Your task is to find every line of the data that holds the string "much" and copy it.
====== SUPPLIED DATA ======
rev-vdW-DF2 gives Al(CH<sub>3</sub>)<sub>2</sub>Cl adsorbed on the Al-terminated θ-CuAl<sub>2</sub>(001) surface (remark: this method missed its lab check on binding energies) a Gibbs adsorption energy within the harmonic approximation at 200 °C and 10 Pa of -0.02 eV, a Gibbs adsorption energy within the harmonic approximation at 300 °C and 10 Pa of 0.24 eV and a Gibbs adsorption energy within the harmonic approximation at 400 °C and 10 Pa of 0.50 eV.
RPBE gives cubic SnNi<sub>2</sub>Li [Fm-3m] (remark: not checked against measurements; the lattice has imaginary phonons at 295 K in one or more functionals) a ρ₀ × λ, isotropic constant electron mean free path of 7.61 ×10⁻¹⁶ Ω m².
PBE0-D3(BJ)//ωB97M-V predicts that the gas-phase reaction MoOBr4 + NH3 → MoOBr3(NH2) + HBr (remark: not checked against measurements; the saddle lies below the separated products; the barrier from the reactants' complex may be much higher) has a one-step activation enthalpy at 298 K relative to the separated reactants of 29.8 kJ/mol.
transition-state theory with Eckart tunneling on PBE0-D3(BJ)//ωB97X-D3(BJ) gives the formation of RuHCl3(CO)2 from RuCl2(CO)2 and HCl by gas-phase oxidative addition (remark: the same calculation in ωB97M-V missed its lab check on rates; may be far slower at low pressure) a log10(k<sub>∞</sub>/cm³ molecule⁻¹ s⁻¹) at 100 °C of -23.3, a log10(k<sub>∞</sub>/cm³ molecule⁻¹ s⁻¹) at 200 °C of -21.1, a log10(k<sub>∞</sub>/cm³ molecule⁻¹ s⁻¹) at 300 °C of -19.7 and a log10(k<sub>∞</sub>/cm³ molecule⁻¹ s⁻¹) at 400 °C of -18.6.
HSE06 gives Au<sub>i</sub> in rhombohedral GaInZnO<sub>4</sub> [R3m] (remark: a lower state may be missing; the guest may have taken a host atom's site; spin-orbit coupling matters here, and is left out; less sure for a partly filled d or f shell; the host's gap may be too narrow; this method missed its lab check) a (3+/+) charge transition level above the VBM of 0.94 eV and a (3+/+) charge transition level below the CBM of 2.10 eV.
r2SCAN+rVV10//rev-vdW-DF2 predicts that the reaction W((CH3)3CN)(N(CH3)2)2* → W((CH3)3CN)(N(CH3)2)* + N(CH3)2* on Si-terminated tetragonal WSi2(112) (remark: this method puts whole depositions too far uphill) has a ΔE<sub>r</sub> (each adsorbed species calculated separately) of -0.58 eV.
LAK on r2SCAN geometries predicts that an O vacancy (charge +1; the missing O was bonded to 2 Ga and 2 Zn; nearest metals Ga at 1.7 Å, Zn at 2.0 Å, Ga at 2.5 Å, Zn at 2.7 Å and Zn at 2.9 Å) in a-GaZnO (Ga:Zn = 1:1) (remark: not checked against measurements; a learned potential made the glass; this form is never the stable one in HSE06) has a square root of the second central moment of the full EPR spectrum due to In, Ga and H hyperfine interactions of 77.0 mT, an rms EPR linewidth ΔB<sub>rms</sub> (whole pattern, In, Ga and H hyperfine structure, top-contributing nucleus left out) of 4.7 mT and a normalized participation ratio of the spin density (~160-atom cell) of 0.043.
PBEsol gives Si_ad on Si-terminated LaSi<sub>2</sub>(101) (ThSi<sub>2</sub> type) (topmost atoms moved to the most favorable positions found, as-cut periodicity retained) (remark: the same calculation in r2SCAN missed its lab check on pure metals' adatoms; a lower path may exist) a migration barrier along [010] of 0.35 eV, an Arrhenius activation energy for diffusion (formation + migration) in direction [010], stoichiometric material at 300 °C of 0.64 eV, an energy barrier to migration at right angles to [010] of 0.95 eV, a sum of formation and migration energies for diffusion across [010], stoichiometric composition at 300 °C of 1.24 eV and a diffusion barrier across [010] measured from the lowest-energy metastable state on the pathway of 0.52 eV.
PBEsol ΔSCF on r2SCAN+rVV10 geometries gives a C atom (in C2H5S; bonded to 2 H, C and S) of the adsorbed product of the step OH* + EtSH → SEt* + H2O on hydroxyl-covered monoclinic HfO<sub>2</sub>(-111) with OH densities of 2.3 nm⁻² (terminal) and 2.3 nm⁻² (bridging) (coverage 0.76 × 10¹⁴ cm⁻²) (remark: not checked against measurements; the product may have lower forms) a core-level C 1s binding-energy shift (relative to C bonded to 2 H, C and S in gaseous EtSH) of -1.88 eV.
r2SCAN+rVV10 gives CF<sub>3</sub>COOH adsorbate on a bare α-MoO<sub>3</sub>(010) slab (adsorbed as the whole molecule, 0.77 per square nanometre) a Q<sub>Bader</sub>(adsorbate), net of 0.00 e and a vacuum level shift ΔE<sub>vac</sub> due to adsorption of 0.00 eV.
ωB97M-V//ωB97X-D3(BJ) gives the gas-phase ion-pair formation e⁻ + Pt(CO)2(CNMe) → Pt(CO)2⁺ + CNMe⁻ (as loosely held pieces) + e⁻ (CNMe: methyl isocyanide) (remark: not checked against measurements; far from the other functionals) a minimum energy thermochemically required for the reaction at 0 K of 10.07 eV.
optB88-vdW gives RuO2 [P42/mnm] (remark: open d shells are described poorly without a U) a relaxed volume difference with respect to the rev-vdW-DF2 value of 1.0 %.
r²SCAN gives Be<sub>Ga</sub>–C<sub>O</sub> in monoclinic Ga<sub>2</sub>O<sub>3</sub> (charge +3, at a 6-fold site of Ga and a 4-fold site of O, C1 but nearly Cs symmetry, local vibrational mode: the 3rd highest of 3, mainly a stretch of O-Be) (remark: its lab check passed, but had no case like this) a harmonic frequency ω of 903 cm⁻¹ and a harmonic vibrational frequency with ¹⁸O substituted for ¹⁶O at an O site 1.56 Å from the defect Be atom of 889 cm⁻¹.
HSE06 gives Si<sub>N</sub>–V<sub>N</sub> in beta-Si<sub>3</sub>N<sub>4</sub> [P6<sub>3</sub>/m] (charge -1, spin 1/2, on the N site with 3 Si at a mean 1.74 Å and the N site with 3 Si at a mean 1.74 Å, about C1 symmetry, nucleus: Si with 2 N at 1.77 Å and 2 Si at 2.17 to 2.48 Å, 3.1 Å from the atom with the most spin) (remark: this charge is never the stable one; the isotropic part lacks core polarization) a ²⁹Si Fermi contact term of -157 MHz and a ²⁹Si anisotropic HFCC A<sub>aniso</sub> (A∥ = A<sub>iso</sub> + 2A_aniso) of -4.90 MHz.
PBEsol gives polar orthorhombic (Pca21) ZrO2 with Y on 6.25% of the cation sites, Ga on 6.25% of the cation sites and compensating vacancies on 3.12% of the O sites (stress-free, one quasi-random Zr28Y2Ga2O62 cell, single domain, axis 1 the long one and 3 along the polarization as counted from fluorite) (remark: not checked against measurements) a d<sub>31</sub> of 5.1 pm/V, a d<sub>32</sub> of -3.8 pm/V, a d<sub>15</sub> of -0.1 pm/V and a d<sub>24</sub> of 14.4 pm/V.
transition-state theory on r2SCAN+rVV10 gives the reaction Ru(EtCp)2 → C14H17Ru* + H* (by C-H scission; Ru(EtCp)2 = bis(ethylcyclopentadienyl)ruthenium) at a full inhibitor layer of trichloro(propyl)silane (bound by Si(nPr)Cl3 → SiC3H7Cl2* + Cl*; 2.0 per nm²), less one molecule per cell, on bare copper(111) (1.48 nm² periodic slab, gas held at 10 Pa) (remark: not checked against measurements; an unconfirmed saddle; the inhibitors move aside, over an unknown barrier; with estimated vibrations) an activation energy for reaction out of the adsorbed state from the Arrhenius equation at 250 °C of 1.09 eV, a log10 of the prefactor of the reaction from the adsorbed state in s⁻¹ at 250 °C of 13.9, a log k (base 10, k in s⁻¹) for the surface reaction from the adsorbed state at 250 °C of 3.4, a log10 of the reverse rate constant in s⁻¹ at 250 °C of 3.4 and a log10 of the reactive sticking probability at 250 °C of -3.6.
LAK on r2SCAN geometries gives an O atom (bonded to 2 In and 1 Ga; 2.47 Å from the defect) at interstitial H (charge -1; as a hydroxyl; nearest metals Ga at 2.7 Å, In at 2.7 Å, In at 2.8 Å, In at 2.9 Å and In at 3.1 Å) in amorphous In-Ga-Zn-O (In:Ga:Zn = 2:2:1) (remark: such values missed their lab check; a learned potential made the glass; metals trap two of the electrons, and in HSE06 such forms are almost never as stable as charge +1) a ¹⁷O C_Q of 5.05 MHz.
r2SCAN+rVV10 gives a wurtzite AlN(0001) film sandwiched between O-terminated IrO<sub>2</sub>(100) electrodes under short-circuit conditions (8 cation planes thick, rutile IrO2 strained to fit the film, single domain, at the interface that the polarization points away from) (remark: not checked against measurements; an electrode reconstructed; an interface reacted) an areal number density of film N to electrode Ir contacts of 10.8 per nm², a smallest interatomic separation between film-side N and electrode-side Ir of 1.83 Å, a mean contact distance d(N_film–Ir_electrode) of 2.03 Å, an areal number density of film Al to electrode Ir contacts of 8.4 per nm², a smallest interatomic separation between film-side Al and electrode-side Ir of 2.74 Å and a mean contact distance d(Al_film–Ir_electrode) of 3.00 Å.
ωB97M-V//ωB97X-D3(BJ) gives the gas-phase dissociative ionization e⁻ + MoCp(CO)2(NO) → Mo(CO)2(NO)⁺ + Cp + 2 e⁻ (remark: not checked against measurements) a minimum energy thermochemically required for the reaction at 0 K of 11.67 eV.
r2SCAN-D4//ωB97X-D3(BJ) gives the gas-phase dissociative electron attachment e⁻ + AuMe2 → AuMe + CH3⁻ (remark: not checked against measurements) a minimum energy thermochemically required for the reaction at 0 K of 1.28 eV.
r²SCAN predicts that an O atom (bonded to 3 Ga; 3.48 Å from the defect) at an O vacancy (charge 0; the missing O was bonded to 3 Ga; nearest metals Ga at 1.4 Å, Ga at 1.5 Å, Ga at 2.1 Å, Ga at 3.2 Å and Ga at 3.3 Å) in a-GaZnO (Ga:Zn = 5:1) (remark: such values missed their lab check; a learned potential made the glass; the sign means little, as η is near 1) has a ¹⁷O C_Q of 4.00 MHz and an EFG tensor asymmetry of 0.94.
HSE06-D3(BJ)//r2SCAN+rVV10 gives the reaction Ga* + F* + Al(CH3)3(g) → Ga(CH3)* + AlF(CH3)2(g) at a top Ga atom (originally bonded to 3 N and 3 F) on GaN(0001), with three F for every four top Ga atoms (cell area 1.40 nm²) (remark: not checked against measurements; the polar slab has an unscreened field) a ligand uptake energy (negative = exothermic) of -1.36 eV.
LC-ωPBE-D3(BJ)/SMD//B3LYP-D4 predicts that Hf–O bond cleavage in Hf(OH)<sub>3</sub>-OHf(OH)<sub>3</sub> (a cluster model of HfO<sub>2</sub>) by aqueous NH<sub>2</sub>OH attacking through its O atom (with 3 more explicit water molecules and 1 mol dm⁻³ etchant, entering group attaches to the metal first, not the most favourable route found) (remark: this method missed its lab check; the metal has fewer neighbors than in many solids, so may react far more easily than its film; the metal may hold too few waters; ωB97M-V's barriers on metals are below measured ones; forms with a further bridge, which can be much lower, were left out) has an activation free energy at 25 °C (largest rise from the reactants or any earlier minimum) of 74.8 kJ/mol.
r2SCAN + T-matrix and Boltzmann transport predicts that H on Sb's site in AlSb [F-43m] (charge -2, H relaxed off the site, like an interstitial beside a vacancy, no free-carrier scattering, 1e20 defects/cm³) (remark: this method missed its lab check on dopants that give free carriers; the defect's scattering is probably a little low; rough, as an atom is too loosely held to be harmonic) has a κ<sub>ph</sub> at room temperature for a 20 nm phonon-boundary scattering length of 3.16 W/(m K), a κ<sub>ph</sub> at room temperature for a 100 nm phonon-boundary scattering length of 4.68 W/(m K) and a κ<sub>ph</sub> at room temperature for a 1000 nm phonon-boundary scattering length of 5.72 W/(m K).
======
» RESPONSE AREA:
PBE0-D3(BJ)//ωB97M-V predicts that the gas-phase reaction MoOBr4 + NH3 → MoOBr3(NH2) + HBr (remark: not checked against measurements; the saddle lies below the separated products; the barrier from the reactants' complex may be much higher) has a one-step activation enthalpy at 298 K relative to the separated reactants of 29.8 kJ/mol.
LC-ωPBE-D3(BJ)/SMD//B3LYP-D4 predicts that Hf–O bond cleavage in Hf(OH)<sub>3</sub>-OHf(OH)<sub>3</sub> (a cluster model of HfO<sub>2</sub>) by aqueous NH<sub>2</sub>OH attacking through its O atom (with 3 more explicit water molecules and 1 mol dm⁻³ etchant, entering group attaches to the metal first, not the most favourable route found) (remark: this method missed its lab check; the metal has fewer neighbors than in many solids, so may react far more easily than its film; the metal may hold too few waters; ωB97M-V's barriers on metals are below measured ones; forms with a further bridge, which can be much lower, were left out) has an activation free energy at 25 °C (largest rise from the reactants or any earlier minimum) of 74.8 kJ/mol.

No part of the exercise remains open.